When you reach the line containing "Si1−xGex (x = 0.28125)/In0.5Ga0.5As0.875P0.125" in the data below, reproduce it and every line that follows, exactly and without additions.

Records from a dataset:

☆ ☆ ☆ ☆ ☆ ☆ ☆

Approximate values from a learned model for real and hypothetical materials (not first-principles results)

GaAs/Si1−xGex (x = 0.34375) heterostructure grown on Si0.71875Ge0.28125(001); ML-HSE06+SOC (remark: this method failed a lab check); CBO (second layer − the first layer): -0.26 eV
InxAl1−xSb (x = 0.1875)/InSb heterostructure grown on In0.75Ga0.25Sb(110); ML-HSE06+SOC (remark: this method failed a lab check); CBO (second layer − the first layer): -0.64 eV
GaAs/Al0.5625Ga0.4375As0.375Sb0.625 on In0.25Al0.75P(001); ML-HSE06+SOC (remark: this method failed a lab check); CBO (second layer − the first layer): -0.03 eV
AlAs1−xPx (x = 0.6875)/Al0.25Ga0.75As0.375P0.625 heterostructure grown on GaAs(001); ML-HSE06+SOC (remark: this method failed a lab check); CBO (second layer − the first layer): 0.37 eV
In0.0625Al0.9375As0.3125Sb0.6875/In0.25Al0.75As0.75P0.25 heterostructure grown on In0.5625Al0.4375As(001); ML-HSE06+SOC (remark: this method failed a lab check); CBO (second layer − the first layer): -0.25 eV
InxGa1−xAs (x = 0.375)/ZnxMg1−xSe (x = 0.875) heterostructure grown on InP(001); ML-HSE06+SOC (remark: this method failed a lab check); CBO (second layer − the first layer): 0.61 eV
GaSb/In0.3125Al0.6875Sb on In0.3125Ga0.6875Sb(110); ML-HSE06+SOC (remark: this method failed a lab check); CBO (second layer − the first layer): 0.73 eV
Si1−xGex (x = 0.28125)/In0.5Ga0.5As0.875P0.125 heterostructure grown on AlAs(001); ML-HSE06+SOC (remark: this method failed a lab check); CBO (second layer − the first layer): 0.11 eV
In0.375Al0.5625Ga0.0625N/Mg0.125Zn0.875O on ZnO(0001); ML-HSE06+SOC (remark: this method failed a lab check); CBO (second layer − the first layer): 0.20 eV
Si1−xGex (x = 0.90625)/GaAs1−xSbx (x = 0.25) heterostructure grown on InP(001); ML-HSE06+SOC (remark: this method failed a lab check); CBO (second layer − the first layer): 0.09 eV
AlP/AlxGa1−xN (x = 0.25) heterostructure grown on AlN(10−10); ML-HSE06+SOC (remark: this method failed a lab check); CBO (second layer − the first layer): 0.42 eV
In0.25Al0.75As0.375P0.625/GaAs1−xPx (x = 0.125) heterostructure grown on AlAs(001); ML-HSE06+SOC (remark: this method failed a lab check); CBO (second layer − the first layer): -0.01 eV
GaAs1−xSbx (x = 0.875)/InxAl1−xP (x = 0.875) heterostructure grown on GaAs(001); ML-HSE06+SOC (remark: this method failed a lab check); CBO (second layer − the first layer): -0.13 eV
GaAs1−xSbx (x = 0.75)/In0.8125Al0.1875As0.75Sb0.25 heterostructure grown on GaSb(001); ML-HSE06+SOC (remark: this method failed a lab check); CBO (second layer − the first layer): -0.29 eV
InAs0.125P0.4375Sb0.4375/InAs heterostructure grown on GaSb(001); ML-HSE06+SOC (remark: this method failed a lab check); CBO (second layer − the first layer): -0.42 eV
Al0.5625Ga0.4375As/Zn0.6875Cd0.1875Mg0.125S0.75Te0.25 on GaAs0.625P0.375(110); ML-HSE06+SOC (remark: this method failed a lab check); CBO (second layer − the first layer): -0.28 eV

☆ ☆ ☆ ☆ ☆ ☆ ☆

Exercise response
Si1−xGex (x = 0.28125)/In0.5Ga0.5As0.875P0.125 heterostructure grown on AlAs(001); ML-HSE06+SOC (remark: this method failed a lab check); CBO (second layer − the first layer): 0.11 eV
In0.375Al0.5625Ga0.0625N/Mg0.125Zn0.875O on ZnO(0001); ML-HSE06+SOC (remark: this method failed a lab check); CBO (second layer − the first layer): 0.20 eV
Si1−xGex (x = 0.90625)/GaAs1−xSbx (x = 0.25) heterostructure grown on InP(001); ML-HSE06+SOC (remark: this method failed a lab check); CBO (second layer − the first layer): 0.09 eV
AlP/AlxGa1−xN (x = 0.25) heterostructure grown on AlN(10−10); ML-HSE06+SOC (remark: this method failed a lab check); CBO (second layer − the first layer): 0.42 eV
In0.25Al0.75As0.375P0.625/GaAs1−xPx (x = 0.125) heterostructure grown on AlAs(001); ML-HSE06+SOC (remark: this method failed a lab check); CBO (second layer − the first layer): -0.01 eV
GaAs1−xSbx (x = 0.875)/InxAl1−xP (x = 0.875) heterostructure grown on GaAs(001); ML-HSE06+SOC (remark: this method failed a lab check); CBO (second layer − the first layer): -0.13 eV
GaAs1−xSbx (x = 0.75)/In0.8125Al0.1875As0.75Sb0.25 heterostructure grown on GaSb(001); ML-HSE06+SOC (remark: this method failed a lab check); CBO (second layer − the first layer): -0.29 eV
InAs0.125P0.4375Sb0.4375/InAs heterostructure grown on GaSb(001); ML-HSE06+SOC (remark: this method failed a lab check); CBO (second layer − the first layer): -0.42 eV
Al0.5625Ga0.4375As/Zn0.6875Cd0.1875Mg0.125S0.75Te0.25 on GaAs0.625P0.375(110); ML-HSE06+SOC (remark: this method failed a lab check); CBO (second layer − the first layer): -0.28 eV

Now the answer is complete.